**What is needed:**
Take the line that contains "Task: estimate the ωB97X-D3(BJ) result for gaseous SH⁺" as the first and the last line of the material as the final one; set down exactly the lines in that span.

==============================

Task: estimate the ωB97X-D3(BJ) result for gaseous SO2F2⁻ (doublet, anion of: sulfuryl fluoride).
Answer: Hirshfeld charge on S 0.39 e, Hirshfeld charge on each O atom -0.38 e, Hirshfeld charge on each F atom -0.31 e, Hirshfeld N_α − N_β for the S atom 0.42, Hirshfeld N_α − N_β for each O atom 0.09 and Hirshfeld N_α − N_β for each F atom 0.20

Q: What does ωB97X-D3(BJ) give for gaseous SFBr⁺ (doublet, cation of: bromofluorosulfur)?
A: The Hirshfeld charge on S is 0.57 e, the Hirshfeld charge on F is 0.03 e, the Hirshfeld charge on Br is 0.39 e, the Hirshfeld N_α − N_β for the S atom is 0.62, the Hirshfeld N_α − N_β for the F atom is 0.10 and the Hirshfeld N_α − N_β for the Br atom is 0.28.

Task: estimate the ωB97X-D3(BJ) result for gaseous SH(OMe)⁺ (doublet, cation of: hydrido(methoxo)sulfur).
Answer: Hirshfeld charge on S 0.53 e, Hirshfeld charge q of the H atom bonded only to the central S 0.16 e, Hirshfeld charge on the methoxy ligand 0.32 e, Hirshfeld N_α − N_β for the S atom 0.64, Hirshfeld spin population of the monatomic H ligand on the central S 0.02 and Hirshfeld ρ_spin(OCH₃) 0.34

Task: estimate the ωB97X-D3(BJ) result for gaseous SF5Cl (name: chloropentafluorosulfur).
Answer: Hirshfeld charge on S 0.54 e, Hirshfeld charge on each F atom -0.10 e and Hirshfeld charge on Cl -0.05 e

Task: estimate the ωB97X-D3(BJ) result for gaseous SOF⁻ (singlet, anion of: fluorooxosulfur).
Answer: Hirshfeld charge on S -0.19 e, Hirshfeld charge on O -0.51 e and Hirshfeld charge on F -0.30 e

Task: estimate the ωB97X-D3(BJ) result for gaseous SF⁺ (triplet, cation of: sulfur monofluoride).
Answer: Hirshfeld charge on S 0.88 e, Hirshfeld charge on F 0.12 e, Hirshfeld N_α − N_β for the S atom 1.72 and Hirshfeld N_α − N_β for the F atom 0.28

Q: What does ωB97X-D3(BJ) give for gaseous SF6⁺ (doublet, in loosely held pieces, cation of: sulfur hexafluoride)?
A: The Hirshfeld charge on S is 0.77 e, the least positive Hirshfeld partial charge among the fluorine atoms is 0.00 e, the Hirshfeld charge of the most positive fluorine atom is 0.07 e, the Hirshfeld N_α − N_β for the S atom is 0.00, the min. Hirshfeld spin on one F atom is 0.00 and the most positive spin population of an individual fluorine atom from Hirshfeld analysis is 1.

Task: estimate the ωB97X-D3(BJ) result for gaseous SH⁺ (triplet, cation of: sulfanyl radical).
Answer: Hirshfeld charge on S 0.81 e, Hirshfeld charge on H 0.19 e, Hirshfeld N_α − N_β for the S atom 1.95 and Hirshfeld N_α − N_β for the H atom 0.05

==============================

**Response to the exercise:**
Task: estimate the ωB97X-D3(BJ) result for gaseous SH⁺ (triplet, cation of: sulfanyl radical).
Answer: Hirshfeld charge on S 0.81 e, Hirshfeld charge on H 0.19 e, Hirshfeld N_α − N_β for the S atom 1.95 and Hirshfeld N_α − N_β for the H atom 0.05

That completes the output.